▸ **Aim of the exercise**: The expected output is every entry, repeated exactly.

[Recorded data]
Relaxed structures: Fm-3m Au(110) on F-43m BAs(110)

4 cells of Au(110) on 3 of BAs(110), with [1-10] along [1-1-2]; the film is strained by +0.7% and +0.7% in the plane and −0.9% along its normal. The learned potential PET-MAD placed the film on the substrate, for up to three pairs of terminations. DFT then relaxed up to 6 Å on each side of the interface, with the rest of the substrate held and the rest of the film rigid, and the same atoms of each slab alone.

The strained slab of Fm-3m Au(110) alone (Au32), relaxed in r2SCAN+rVV10:
32
Lattice="3.3803 4.7805 0 -6.7606 4.7805 0 0 0 23.04" pbc="T T F"
Au -0.532 2.335 6.572
Au -3.911 4.725 6.575
Au 1.157 4.727 6.571
Au -2.218 7.116 6.576
Au -3.065 2.338 7.807
Au -6.449 4.729 7.8
Au -1.376 4.729 7.804
Au -4.757 7.119 7.798
Au -0.532 2.35 9.386
Au -3.911 4.741 9.388
Au 1.16 4.739 9.386
Au -2.223 7.131 9.389
Au -3.067 2.352 10.776
Au -6.447 4.744 10.775
Au -1.376 4.743 10.776
Au -4.758 7.134 10.775
Au -0.533 2.355 12.259
Au -3.913 4.745 12.259
Au 1.157 4.745 12.259
Au -2.223 7.135 12.259
Au -3.068 2.355 13.653
Au -6.448 4.745 13.653
Au -1.378 4.745 13.653
Au -4.758 7.136 13.653
Au -0.534 2.348 15.237
Au -3.914 4.738 15.237
Au 1.157 4.738 15.237
Au -2.224 7.128 15.237
Au -3.067 2.346 16.468
Au -6.447 4.736 16.468
Au -1.377 4.736 16.468
Au -4.757 7.127 16.468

▸ **Answer space**:
Relaxed structures: Fm-3m Au(110) on F-43m BAs(110)

4 cells of Au(110) on 3 of BAs(110), with [1-10] along [1-1-2]; the film is strained by +0.7% and +0.7% in the plane and −0.9% along its normal. The learned potential PET-MAD placed the film on the substrate, for up to three pairs of terminations. DFT then relaxed up to 6 Å on each side of the interface, with the rest of the substrate held and the rest of the film rigid, and the same atoms of each slab alone.

The strained slab of Fm-3m Au(110) alone (Au32), relaxed in r2SCAN+rVV10:
32
Lattice="3.3803 4.7805 0 -6.7606 4.7805 0 0 0 23.04" pbc="T T F"
Au -0.532 2.335 6.572
Au -3.911 4.725 6.575
Au 1.157 4.727 6.571
Au -2.218 7.116 6.576
Au -3.065 2.338 7.807
Au -6.449 4.729 7.8
Au -1.376 4.729 7.804
Au -4.757 7.119 7.798
Au -0.532 2.35 9.386
Au -3.911 4.741 9.388
Au 1.16 4.739 9.386
Au -2.223 7.131 9.389
Au -3.067 2.352 10.776
Au -6.447 4.744 10.775
Au -1.376 4.743 10.776
Au -4.758 7.134 10.775
Au -0.533 2.355 12.259
Au -3.913 4.745 12.259
Au 1.157 4.745 12.259
Au -2.223 7.135 12.259
Au -3.068 2.355 13.653
Au -6.448 4.745 13.653
Au -1.378 4.745 13.653
Au -4.758 7.136 13.653
Au -0.534 2.348 15.237
Au -3.914 4.738 15.237
Au 1.157 4.738 15.237
Au -2.224 7.128 15.237
Au -3.067 2.346 16.468
Au -6.447 4.736 16.468
Au -1.377 4.736 16.468
Au -4.757 7.127 16.468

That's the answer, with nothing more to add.